| WHAT THE TASK ASKS |
For the records below, output each line exactly as it appears, from the first through the line with "As -16.558 3.293 -4.689".

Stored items

* * * * * * * * *

67
Lattice="-3.2931 0 -9.3224 -9.8794 -3.2931 0 -6.5863 6.5863 4.6612" pbc="T T T"
B -9.901 -1.656 -8.096
B -13.174 -1.614 -8.003
P -11.558 -1.654 -7
P -8.231 -1.648 -7.006
P -11.521 1.646 -6.989
P -4.904 1.639 -7.004
P -8.218 1.651 -6.992
B -14.842 -0.005 -5.882
B -11.512 -0.005 -5.882
B -8.23 0.003 -5.887
B -4.939 0.005 -5.894
B -11.517 3.309 -5.887
B -8.243 3.31 -5.883
As -13.18 0.002 -4.678
As -9.871 0.008 -4.654
As -6.571 0.004 -4.667
As -3.295 -0.003 -4.659
As -16.558 3.293 -4.689
As -13.172 3.297 -4.666
As -6.601 3.31 -4.65
As -9.879 3.364 -4.644
B -13.162 -1.636 -3.44
B -9.87 -1.646 -3.444
B -6.6 -1.628 -3.432
B -13.175 1.646 -3.439
B -6.59 1.647 -3.429
B -16.5 1.665 -3.425
B -9.873 1.665 -3.441
B -13.154 4.949 -3.434
B -9.884 4.926 -3.353
P -11.507 -1.682 -2.334
P -8.243 -1.693 -2.322
P -11.521 1.64 -2.332
P -8.236 1.645 -2.321
P -4.929 1.644 -2.336
P -14.83 1.652 -2.339
P -11.496 4.948 -2.343
P -8.275 4.955 -2.336
B -1.65 0 -1.309
B -11.513 -0.027 -1.237
B -8.244 -0.021 -1.224
B -4.921 0 -1.21
B -18.117 3.295 -1.219
B -14.821 3.294 -1.227
B -11.543 3.296 -1.228
B -8.224 3.296 -1.218
B -4.935 3.293 -1.226
As -9.879 -0.072 0.017
As -13.153 -0.012 -0.016
As -6.59 -0.007 0.001
As -3.215 -0.003 -0.023
As -16.472 3.292 -0.004
As -13.18 3.288 0.014
As -9.888 3.284 -0.01
As -6.581 3.289 0.002
B -13.187 1.628 1.232
B -9.884 1.631 1.218
B -6.576 1.643 1.232
B -3.269 1.638 1.224
B -9.876 4.925 1.227
B -6.578 4.935 1.223
P -11.537 1.639 2.332
P -14.825 1.681 2.34
P -11.529 4.938 2.332
P -8.218 4.967 2.332
B -14.833 3.285 3.353
B -11.556 3.292 3.452

One As vacancy (As16B34P17, charge +2, atomic moments summing to 0.4 μB), relaxed in r2SCAN:
67
Lattice="-3.2931 0 -9.3224 -9.8794 -3.2931 0 -6.5863 6.5863 4.6612" pbc="T T T"
B -9.88 -1.637 -8.098
B -13.176 -1.476 -7.937
P -11.508 -1.668 -6.982
P -8.233 -1.646 -6.995
P -8.233 1.648 -6.994
P -4.964 1.625 -6.974
B -14.821 0.012 -5.872
B -11.534 0.014 -5.878
B -8.231 0.002 -5.892
B -4.944 -0.007 -5.869
B -11.543 3.296 -5.884
B -8.222 3.297 -5.892
As -13.174 0.003 -4.66
As -9.871 0.007 -4.672
As -6.598 -0.001 -4.653
As -3.297 -0.004 -4.661
As -13.184 3.287 -4.657
As -9.88 3.325 -4.69
As -6.591 3.289 -4.66
As -16.499 3.291 -4.635
B -6.578 -1.655 -3.442
B -9.879 -1.643 -3.449
B -16.466 1.638 -3.433
B -13.174 1.647 -3.43
B -9.876 1.645 -3.426
B -6.588 1.645 -3.433
B -3.309 1.644 -3.446
B -13.175 4.932 -3.437
B -9.881 4.768 -3.287
P -11.512 -1.628 -2.348
P -8.253 -1.636 -2.336
P -14.818 1.645 -2.332
P -11.524 1.646 -2.336
P -8.229 1.646 -2.331
P -4.937 1.649 -2.331
P -11.543 4.958 -2.326
P -8.217 4.951 -2.319
B -1.84 0.001 -1.387
B -11.531 -0.003 -1.223
B -8.218 -0.004 -1.22
B -4.937 0.002 -1.234
B -18.115 3.289 -1.21
B -14.819 3.295 -1.232
B -11.517 3.283 -1.224
B -8.231 3.277 -1.211
B -4.941 3.294 -1.227
As -13.176 0 -0.006
As -9.879 -0.03 -0.02
As -6.575 0.005 0.008
As -3.266 -0.001 0.024
As -16.462 3.296 -0.008
As -13.174 3.298 -0.011
As -9.876 3.281 -0.004
As -6.58 3.289 -0.002
B -9.879 1.642 1.241
B -6.585 1.65 1.23
B -13.153 1.652 1.206
B -3.294 1.658 1.224
B -9.898 4.936 1.217
B -6.585 4.946 1.208
P -14.832 1.639 2.313
P -11.53 1.64 2.33
P -8.228 1.645 2.329
P -11.528 4.936 2.335
P -8.215 4.925 2.319
B -14.647 3.294 3.291
B -11.531 3.291 3.432

One As vacancy (As16B34P17, charge -4, atomic moments summing to 0.6 μB), loosely relaxed in r2SCAN:
67
Lattice="-3.2931 0 -9.3224 -9.8794 -3.2931 0 -6.5863 6.5863 4.6612" pbc="T T T"
B -9.904 -1.655 -8.099
B -13.178 -1.573 -7.987
P -11.56 -1.654 -6.999
P -8.235 -1.644 -7.01
P -4.91 1.641 -7.003
P -11.521 1.652 -6.986
P -8.217 1.651 -6.99
B -14.84 0 -5.887
B -11.514 -0.005 -5.88
B -8.232 0.004 -5.889
B -4.933 0.003 -5.896
B -11.508 3.314 -5.878
B -8.244 3.308 -5.882
As -13.185 0.002 -4.679
As -9.867 -0.003 -4.65
As -6.566 0.003 -4.672
As -3.294 -0.005 -4.654
As -16.551 3.294 -4.69
As -13.16 3.295 -4.661
As -6.598 3.312 -4.649
As -9.873 3.361 -4.634
B -9.874 -1.656 -3.439
B -13.165 -1.628 -3.435
B -6.598 -1.631 -3.434
B -13.172 1.644 -3.436
B -6.584 1.645 -3.43
B -16.503 1.668 -3.419
B -9.872 1.659 -3.441
B -13.149 4.951 -3.43
B -9.881 4.904 -3.337
P -11.512 -1.691 -2.329
P -8.242 -1.697 -2.321
P -11.529 1.639 -2.336
P -8.24 1.644 -2.329
P -4.922 1.645 -2.339
P -14.832 1.651 -2.344
P -11.485 4.942 -2.345
P -8.285 4.946 -2.343
B -1.65 0.01 -1.308
B -11.521 -0.027 -1.243
B -8.247 -0.019 -1.225
B -4.919 -0.001 -1.21
B -18.121 3.285 -1.223
B -14.826 3.296 -1.237
B -11.554 3.292 -1.231
B -8.226 3.292 -1.225
B -4.936 3.294 -1.231
As -9.884 -0.063 0.012
As -13.158 -0.013 -0.021
As -6.593 -0.006 -0.003
As -3.214 -0.005 -0.031
As -16.472 3.288 -0.007
As -13.189 3.28 0.01
As -9.893 3.291 -0.018
As -6.582 3.287 0.001
B -13.194 1.628 1.235
B -9.886 1.64 1.216
B -6.576 1.643 1.234
B -3.271 1.635 1.222
B -9.869 4.921 1.23
B -6.579 4.933 1.227
P -11.542 1.648 2.329
P -14.823 1.683 2.346
P -11.528 4.937 2.333
P -8.211 4.978 2.343
B -14.807 3.286 3.35
B -11.548 3.295 3.456

One B vacancy (As17B33P17, charge -3), relaxed in r2SCAN:
67
Lattice="-3.2931 0 -9.3224 -9.8794 -3.2931 0 -6.5863 6.5863 4.6612" pbc="T T T"
B -9.855 -1.645 -8.067
P -11.502 -1.65 -7.009
P -8.206 -1.646 -7.001
P -8.252 1.643 -6.997
P -4.959 1.651 -7.01
B -14.846 -0.014 -5.892
B -11.506 -0.022 -5.889
B -8.234 -0.001 -5.88
B -4.961 0.023 -5.89
B -11.527 3.288 -5.893
B -8.237 3.289 -5.881
As -13.176 -0.003 -4.685
As -9.881 0.003 -4.653
As -6.584 -0.006 -4.655
As -3.294 0.012 -4.681
As -16.478 3.303 -4.663
As -13.174 3.294 -4.669
As -9.879 3.301 -4.654
As -6.583 3.306 -4.661
B -9.872 4.961 -3.458
B -9.876 -1.65 -3.43
B -6.605 -1.65 -3.424
B -13.171 1.647 -3.447
B -9.866 1.648 -3.43
B -16.477 1.658 -3.425
B -6.585 1.657 -3.439
B -3.287 1.651 -3.442
B -13.149 4.944 -3.432
P -8.237 -1.654 -2.317
P -11.522 -1.648 -2.329
P -14.818 1.647 -2.338
P -11.524 1.638 -2.337
P -8.224 1.644 -2.328
P -4.934 1.647 -2.336
P -11.504 4.948 -2.34
P -8.236 4.956 -2.33
B -11.499 0.013 -1.229
B -8.258 0.014 -1.222
B -4.941 0.001 -1.219
B -1.621 -0.017 -1.226
B -18.089 3.317 -1.223
B -14.815 3.293 -1.223
B -11.523 3.294 -1.235
B -8.231 3.301 -1.227
B -4.937 3.294 -1.221
As -9.878 -3.19 0.05
As -9.883 -0.112 0.05
As -13.159 -0.014 -0.008
As -6.598 -0.009 -0.002
As -3.28 0.007 -0.005
As -16.464 3.283 0.007
As -13.168 3.287 -0.002
As -9.881 3.281 -0.001
As -6.588 3.289 0.004
B -13.176 1.632 1.22
B -9.891 1.627 1.195
B -6.609 1.64 1.233
B -9.879 4.948 1.211
B -6.577 4.933 1.238
B -3.317 1.645 1.254
P -14.813 1.642 2.334
P -11.523 1.635 2.317
P -8.252 1.633 2.322
P -11.527 4.939 2.325
P -8.238 4.944 2.325
B -14.848 3.27 3.444
B -11.535 3.288 3.431

One B vacancy (As17B33P17, charge -2, atomic moments summing to 0.6 μB), relaxed in r2SCAN:
67
Lattice="-3.2931 0 -9.3224 -9.8794 -3.2931 0 -6.5863 6.5863 4.6612" pbc="T T T"
B -9.842 -1.651 -8.063
P -11.482 -1.648 -6.995
P -8.197 -1.648 -6.997
P -11.54 1.625 -6.989
P -8.26 1.642 -6.994
P -4.984 1.708 -7.012
B -14.856 -0.001 -5.869
B -11.499 -0.022 -5.877
B -8.229 -0.001 -5.881
B -4.935 0.043 -5.915
B -11.526 3.286 -5.89
B -8.237 3.287 -5.882
As -13.175 -0.005 -4.68
As -6.573 0.009 -4.669
As -3.29 0.005 -4.683
As -16.473 3.3 -4.661
As -13.17 3.293 -4.665
As -9.877 3.319 -4.655
As -9.872 0.009 -4.648
As -6.602 3.303 -4.64
B -9.864 5 -3.456
B -9.874 -1.647 -3.433
B -6.585 -1.642 -3.44
B -13.172 1.642 -3.44
B -6.591 1.643 -3.425
B -3.297 1.647 -3.446
B -16.48 1.659 -3.421
B -9.868 1.656 -3.424
B -13.143 4.946 -3.433
P -11.532 -1.656 -2.345
P -8.225 -1.658 -2.336
P -14.822 1.648 -2.336
P -11.523 1.643 -2.337
P -8.241 1.633 -2.308
P -4.938 1.645 -2.333
P -11.5 4.965 -2.345
P -8.236 4.962 -2.322
B -11.528 -0.006 -1.235
B -8.251 -0.03 -1.2
B -4.938 0.003 -1.218
B -1.631 -0.016 -1.244
B -18.082 3.316 -1.213
B -14.81 3.292 -1.221
B -11.518 3.298 -1.238
B -8.239 3.296 -1.222
B -4.949 3.295 -1.225
As -9.861 -3.17 -0.02
As -9.923 -0.13 0.036
As -13.18 -0.011 -0.011
As -6.589 -0.019 0.009
As -3.277 0.006 -0.004
As -16.457 3.284 0.009
As -13.162 3.292 -0.006
As -9.886 3.26 0.001
As -6.595 3.287 0.004
B -13.171 1.636 1.214
B -9.898 1.59 1.228
B -6.613 1.638 1.232
B -3.329 1.653 1.245
B -9.882 4.931 1.211
B -6.575 4.931 1.235
P -14.807 1.633 2.323
P -11.535 1.641 2.337
P -11.523 4.942 2.327
P -8.236 4.936 2.319
B -14.823 3.263 3.417
B -11.531 3.294 3.438

One interstitial P atom (As17B34P18, charge +1), loosely relaxed in r2SCAN:
69
Lattice="-3.2931 0 -9.3224 -9.8794 -3.2931 0 -6.5863 6.5863 4.6612" pbc="T T T"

* * * * * * * * *

| EXERCISE SOLUTION |
67
Lattice="-3.2931 0 -9.3224 -9.8794 -3.2931 0 -6.5863 6.5863 4.6612" pbc="T T T"
B -9.901 -1.656 -8.096
B -13.174 -1.614 -8.003
P -11.558 -1.654 -7
P -8.231 -1.648 -7.006
P -11.521 1.646 -6.989
P -4.904 1.639 -7.004
P -8.218 1.651 -6.992
B -14.842 -0.005 -5.882
B -11.512 -0.005 -5.882
B -8.23 0.003 -5.887
B -4.939 0.005 -5.894
B -11.517 3.309 -5.887
B -8.243 3.31 -5.883
As -13.18 0.002 -4.678
As -9.871 0.008 -4.654
As -6.571 0.004 -4.667
As -3.295 -0.003 -4.659
As -16.558 3.293 -4.689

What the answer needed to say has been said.